--- EXERCISE OBJECTIVE ---
For the string "charge", find every matching line in the records and copy it.

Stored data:
O 2.102 -5.057 5.789
O 4.733 -5.029 5.819
O 4.802 -11.998 5.964
O 2.013 -11.964 6.051
O 4.69 -15.118 6.311
O 4.724 -8.512 6.44
O 2.096 -15.205 6.48
O 2.091 -8.526 6.452
Sc 0.059 -8.455 6.827
Sc 6.744 -8.521 6.873
V 3.407 -5.071 6.89
V 3.448 -11.884 6.985
O -0.04 -13.165 7.321
O 6.819 -13.173 7.321
O -0.036 -10.548 7.305
O 6.807 -10.549 7.313
O 3.432 -10.55 8.029
O 3.427 -6.394 7.953
O 3.421 -3.791 8.047
O 3.424 -13.173 8.111
Sc 3.372 -15.265 8.403
V 0.005 -11.851 8.412
V 6.807 -11.849 8.414
Sc 3.385 -8.46 8.406
O 5.458 -15.222 8.712
O 8.041 -8.487 8.809
O 1.303 -8.437 8.789
O 5.44 -8.462 8.866
O 5.47 -18.664 9.502
O 1.311 -11.896 9.514
O 5.48 -11.826 9.503
O 8.127 -11.831 9.485
V 6.751 -15.194 9.834
Sc 3.409 -11.794 9.988
O 3.423 -16.542 10.332
O 3.3 -9.763 10.373
O 3.52 -13.949 10.513
O 6.665 -16.63 10.774
Sc 6.729 -18.683 11.373
V 3.53 -15.313 11.478

O in place of one Sc atom (O49Sc11V12, charge -1), loosely relaxed in r2SCAN:
72
Lattice="6.78 -6.78 0 3.39 -3.39 9.1763 -3.39 -10.1699 3.0588" pbc="T T T"
V 3.347 -5.104 0.789
Sc 0 -1.653 0.755
O -0.086 -3.796 1.178
O 3.347 -6.385 1.944
O 3.333 -3.788 1.866
Sc 3.423 -8.503 2.177
V -0.189 -5.029 2.325
O -1.283 -8.526 2.704
O 5.515 -8.485 2.688
O 1.351 -1.72 2.723
O 1.365 -8.508 2.776
O -1.382 -11.887 3.334
O 1.162 -5.041 3.335
O 1.205 -11.859 3.449
O 5.312 -11.573 3.655
O 3.914 -11.342 3.826
V 0.01 -8.458 3.82
V 6.82 -8.464 3.804
Sc 3.38 -5.12 3.82
O 3.68 -9.944 3.996
O 3.375 -14.022 4.205
O 3.391 -16.589 4.259
O 3.449 -7.314 4.3
O -0.046 -9.748 4.943
O 6.806 -9.748 4.945
O -0.032 -7.103 4.86
O 6.78 -7.147 4.883
V 3.36 -15.242 5.331
Sc 0.082 -11.857 5.322
V 3.46 -8.657 5.322
Sc 6.773 -11.831 5.464
O 2.103 -5.144 5.696
O 4.704 -5.147 5.812
O 2.037 -11.818 5.959
O 4.86 -11.819 6.159
O 2.095 -8.636 6.298
O 4.688 -15.185 6.427
O 2.034 -15.228 6.454
O 4.693 -8.54 6.468
Sc -0.053 -8.514 6.875
Sc 6.836 -8.458 6.876
V 3.371 -5.114 6.867
V 3.385 -11.862 6.966
O -0.032 -13.238 7.342
O 6.89 -13.19 7.331
O -0.036 -10.591 7.308
O 6.893 -10.545 7.327
O 3.325 -6.442 7.942
O 3.355 -3.793 7.945
O 3.359 -13.189 8.056
O 3.35 -10.556 8.106
Sc 3.394 -15.244 8.408
V 0.003 -11.903 8.405
V 6.781 -11.862 8.407
Sc 3.343 -8.508 8.413
O 1.297 -8.533 8.711
O 5.453 -15.326 8.763
O 5.405 -8.515 8.904
O 8.043 -8.496 8.859
O 5.472 -18.666 9.509
O 1.314 -11.928 9.491
O 5.459 -11.755 9.492
O 8.091 -11.752 9.497
V 6.775 -15.284 9.859
Sc 3.369 -11.92 9.951
O 3.413 -16.608 10.37
O 3.442 -13.961 10.381
O 3.217 -9.783 10.524
O 6.809 -13.805 10.662
O 6.847 -16.625 10.873
Sc 6.767 -18.592 11.502
V 3.38 -15.282 11.486

O in place of one Sc atom (O49Sc11V12, charge -3), loosely relaxed in r2SCAN:
72
Lattice="6.78 -6.78 0 3.39 -3.39 9.1763 -3.39 -10.1699 3.0588" pbc="T T T"
V 3.396 -5.064 0.755
Sc -0.054 -1.763 0.767
O -0.057 -3.817 1.165
O 3.394 -10.383 1.604
O 3.47 -6.397 1.799
O 3.397 -3.796 1.899
Sc 3.4 -8.451 2.236
V 0.046 -5.141 2.287
O -1.292 -8.511 2.735
O 1.342 -8.484 2.73
O 5.475 -8.542 2.709
O 1.325 -1.771 2.713
O -1.465 -11.887 3.277
O 1.431 -5.121 3.283
O 1.109 -11.987 3.453
O 5.646 -11.959 3.453
V 0.027 -8.506 3.819
V 6.794 -8.509 3.798
Sc 3.444 -5.073 3.826
O 3.361 -11.053 4.134
O 3.403 -14.072 4.213
O 3.428 -9.729 4.248
O 3.432 -7.134 4.177
O 3.381 -16.657 4.299
O 6.779 -7.167 4.848
O 0.016 -9.828 4.891
O 6.777 -9.797 4.92
O 0.062 -7.212 4.933
V 3.41 -15.295 5.336
Sc 0.063 -11.895 5.34
Sc 6.746 -11.904 5.306
V 3.406 -8.397 5.351
O 2.075 -5.119 5.749
O 4.702 -5.087 5.819
O 1.933 -12.046 6.069
O 4.882 -11.991 6.075
O 4.749 -15.241 6.419
O 2.075 -8.496 6.438
O 2.109 -15.223 6.485
O 4.717 -8.46 6.476
V 3.402 -11.917 6.883
Sc 0.012 -8.484 6.923
Sc 6.775 -8.461 6.872
V 3.354 -5.068 6.879
O -0.048 -10.565 7.3
O 6.853 -10.526 7.315
O -0.098 -13.214 7.386
O 6.893 -13.195 7.355
O 3.369 -10.558 7.941
O 3.312 -3.73 7.925
O 3.306 -6.396 7.96
O 3.412 -13.179 8.074
Sc 3.41 -15.246 8.408
V -0.014 -11.862 8.414
V 6.777 -11.844 8.388
Sc 3.347 -8.507 8.413
O 5.466 -15.262 8.807
O 1.298 -8.527 8.814
O 8.075 -8.434 8.812
O 5.448 -8.46 8.875
O 5.434 -18.623 9.468
O 1.3 -11.886 9.512
O 5.454 -11.761 9.468
O 8.082 -11.768 9.488
V 6.768 -15.234 9.946
Sc 3.382 -11.901 9.904
O 3.38 -16.578 10.302
O 3.439 -13.934 10.418
O 3.375 -9.847 10.35
O 6.76 -16.616 10.9
Sc 6.787 -18.564 11.502
V 3.318 -15.293 11.47

O in place of one Sc atom (O49Sc11V12, charge -5), loosely relaxed in r2SCAN:
72
Lattice="6.78 -6.78 0 3.39 -3.39 9.1763 -3.39 -10.1699 3.0588" pbc="T T T"
V 3.42 -5.078 0.749
Sc -0.125 -1.809 0.692
O -0.121 -3.855 1.097
O 3.438 -10.48 1.661
O 3.531 -6.402 1.82
O 3.504 -3.77 1.863
Sc 3.407 -8.534 2.197
V -0.002 -5.12 2.285
O 1.35 -1.883 2.619
O -1.323 -8.585 2.718
O 5.489 -8.612 2.715
O 1.341 -8.441 2.728
O -1.508 -11.91 3.136
O 1.465 -5.114 3.132
O 1.098 -11.863 3.468
O 5.651 -11.834 3.533
V 6.848 -8.509 3.736
V 0.004 -8.483 3.776
Sc 3.441 -5.019 3.782
O 3.363 -14.31 4.012
O 3.444 -9.568 4.122
O 3.466 -6.996 4.342
O 3.397 -16.861 4.531
O 6.827 -7.141 4.77
O 0.021 -9.784 4.894
O 6.843 -9.753 4.928
O 0.011 -7.163 4.878
O 3.333 -12.04 5.144
V 3.403 -15.355 5.299
V 3.457 -8.405 5.301
Sc 0.101 -11.858 5.351
Sc 6.715 -11.863 5.359
O 2.059 -5.072 5.694
O 4.699 -4.969 5.831
O 4.751 -15.134 6.347
O 2.103 -8.531 6.368
O 4.776 -8.489 6.433
O 2.111 -15.189 6.466
V 3.4 -11.878 6.748
O 5.26 -11.814 6.701
O 1.505 -11.756 6.75
Sc 0.026 -8.452 6.842
Sc 6.898 -8.444 6.783
V 3.323 -5.049 6.844
O 7.131 -13.218 7.347
O -0.436 -10.439 7.336
O -0.328 -13.227 7.362
O 7.123 -10.42 7.41
O 3.303 -6.421 7.857
O 3.377 -13.192 7.97
O 3.413 -10.52 8
O 3.25 -3.778 7.995
V 0.069 -11.811 8.233
V 6.713 -11.831 8.277
Sc 3.357 -8.556 8.346
Sc 3.396 -15.179 8.355
O 1.29 -8.582 8.74
O 5.445 -15.123 8.772
O 8.06 -8.404 8.767
O 5.417 -8.465 8.953
O 5.543 -18.628 9.443
O 1.297 -11.876 9.476
O 8.006 -11.857 9.495
O 5.464 -11.804 9.48
Sc 3.382 -11.871 9.757
V 6.764 -15.235 9.869
O 3.428 -16.558 10.277
O 3.43 -13.912 10.37
O 3.263 -9.88 10.449
O 6.707 -16.607 10.823
Sc 6.773 -18.578 11.273
V 3.327 -15.26 11.433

--- ANSWER BELOW ---
O in place of one Sc atom (O49Sc11V12, charge -1), loosely relaxed in r2SCAN:
O in place of one Sc atom (O49Sc11V12, charge -3), loosely relaxed in r2SCAN:
O in place of one Sc atom (O49Sc11V12, charge -5), loosely relaxed in r2SCAN:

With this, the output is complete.